§ THE TASK:
The lines to reproduce run from the first one below to the line containing "The predicted impurity-vacancy", both included. Reproduce them exactly and nothing else.

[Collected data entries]
Approximate values: calculated results with some random noise added.

In the approximate r²SCAN description of the Si0.5Ge0.5/Si(111) interface (remark: the alloy is an ordered stand-in), the conduction-band edge of Si0.5Ge0.5 above that of Si is about 0.06 eV.
In the approximate HSE06 description of B on Al's site next to B on Al's site in wurtzite AlN (P63mc), the binding energy of the complex (neutral pair from neutral constituents, > 0 is attractive) is -0.05 eV.
The predicted impurity-vacancy binding energy (positive for attraction) for Cr migration by the vacancy mechanism in Ru (P63/mmc, hcp, on Ru's site, paired with a vacancy of Ru), using approximate r²SCAN, is 0.01 eV.
For the electron barrier height shift of the antimony dopant replacing silicon at site 1 of atomic plane 2 (coordinated by 4 Si) at the interface between silicon and amorphous Pt0.50Si0.50, sample 4, approximate HSE06 + SOC yields -0.4 eV.
For chlorine substituting for tellurium adjacent to a tellurium-site vacancy in cubic ZnTe (remark: Cl_Te–v_Te(0) can rearrange into a lower defect; the host may rearrange around Cl_Te–v_Te(0); v_Te can rearrange into a lower defect), the approximate HSE06 binding energy of the complex (neutral pair from neutral constituents, > 0 is attractive) is about 0.89 eV.
According to approximate r²SCAN, the segregation energy from bulk Si for Cu as an interstitial at the interface of Ge on Si(001) (0.84×10¹⁴ per cm²) (remark: another sort of site lies lower) equals about 0.0 eV.
The predicted valence-band edge of the film above that of the substrate for a film of orthorhombic ZrO2(100) on rhombohedral Ge4As2Te7(0001), using approximate r2SCAN+rVV10 with HSE06 band edges, is about -3.39 eV.
With the approximate HSE06 + SOC functional, the electron barrier height shift for Sn for Ge in plane 1 (site 4, with 2 Ti and 2 Si as neighbours) at a contact of amorphous Ti0.50(Si,Ge)0.50 on Si0.5Ge0.5, wide sample 5 works out to 0.00 eV.
Estimated n-SBH for the O-terminated diamond(111)/TaSi2 interface (remark: this method failed its lab check) (approximate r2SCAN with HSE06 band edges): 2.83 eV.
Approximate HSE06 + SOC valence-band edge of the first layer above that of the second layer for the GaAs0.5625Sb0.4375–ZnS0.4375Te0.5625 heterointerface, strained to GaAs0.5625Sb0.4375 (110): 0.81 eV.
If you need the migration energy (Em) for three-dimensional transport for interstitial hydrogen diffusion in ZrO2 (P4_2/nmc, tetragonal, tetragonal, q = +1), approximate r²SCAN gives about 0.38 eV.
Within the approximate HSE06 approximation, the binding energy of the complex (Ga_{Ge}^1- + In_{Ge}^1- + h⁺ → (Ga_{Ge}–In_{Ge})^1-, > 0 is attractive) for Ga on Ge's site next to In on Ge's site in diamond-cubic Ge (Fd-3m) takes the value about 0.05 eV.
The approximate r2SCAN (VASP, on a learned potential's structure, coarse mesh) number for the segregation energy normalised per defect of a Σ9(221) GB in molybdenum containing a monovacancy at the large-volume site is -0.39 eV.
For reference, the approximate r²SCAN transition level ε(0/2-) measured from the VBM for oxygen substituting for fluorine adjacent to yttrium substituting for calcium in fluorite CaF2 (remark: the host may rearrange around O_F–Y_Ca(-2)) is 8.20 eV.

Surrogate-model predictions

{"compound": "monoclinic HfO2", "space_group": "P21/c", "system": "first-neighbour pair formed by a single Sn atom replacing Hf and one H atom in an interstitial position", "method": "ML-estimated HSE06", "reaction energy gain for Sn_Hf(0) + H_i(+1) → Sn_Hf–H_i(+1) [eV]": 0.1}
{"compound": "2H-WSe2", "system": "substitutional Ti on the W site and the Ca_W substitutional defect side by side", "method": "estimated HSE06", "reaction energy gain for Ca_W(-1) + Ti_W(-1) → Ca_W–Ti_W(-2) [eV]": 0.31}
Estimates for ideal, clean interfaces

TmTl(111) on top of PdCu3(110) was studied in ML-predicted r²SCAN+rVV10, where its work of separation equals 3.1 J/m².
Within ML-predicted r²SCAN+rVV10, F-43m GaP(110) on Fm-3m K2S(110) is found to have a work of separation of 0.66 J/m².
Cu3Sn(100) on top of NdCd(111) was studied in ML-predicted r²SCAN+rVV10, where its work of separation equals 2.06 J/m².
NiWO4(120) on top of ZnSe(110) was studied in ML-predicted r²SCAN+rVV10, where its work of separation equals 0.43 J/m².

§ ANSWER TO THE PROBLEM:
Approximate values: calculated results with some random noise added.

In the approximate r²SCAN description of the Si0.5Ge0.5/Si(111) interface (remark: the alloy is an ordered stand-in), the conduction-band edge of Si0.5Ge0.5 above that of Si is about 0.06 eV.
In the approximate HSE06 description of B on Al's site next to B on Al's site in wurtzite AlN (P63mc), the binding energy of the complex (neutral pair from neutral constituents, > 0 is attractive) is -0.05 eV.
The predicted impurity-vacancy binding energy (positive for attraction) for Cr migration by the vacancy mechanism in Ru (P63/mmc, hcp, on Ru's site, paired with a vacancy of Ru), using approximate r²SCAN, is 0.01 eV.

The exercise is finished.